#### Aim of the exercise
Produce a word-for-word copy of the data below.

#### Information supplied
Wherever a method is named below, the value is a machine-learned estimate of what it would give, not a calculation or measurement. Some random noise has been added.

The table lists the ML-predicted HSE06 trap binding energy (last interstitial only, all species neutral, positive if trapped) for the complex formed when interstitial N joins a monovacancy with three Be substituted in its first shell in germanium as 4.4 eV.
In ML-predicted r2SCAN, the segregation energy (minimum dopant energy over interface sites minus its energy within the semiconductor) associated with As on a host lattice site at the junction of SrSi (relaxed from COD 1538529) and SiGe(110) (remark: an idealized interface) is -1.9 eV.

#### Response
Wherever a method is named below, the value is a machine-learned estimate of what it would give, not a calculation or measurement. Some random noise has been added.

The table lists the ML-predicted HSE06 trap binding energy (last interstitial only, all species neutral, positive if trapped) for the complex formed when interstitial N joins a monovacancy with three Be substituted in its first shell in germanium as 4.4 eV.
In ML-predicted r2SCAN, the segregation energy (minimum dopant energy over interface sites minus its energy within the semiconductor) associated with As on a host lattice site at the junction of SrSi (relaxed from COD 1538529) and SiGe(110) (remark: an idealized interface) is -1.9 eV.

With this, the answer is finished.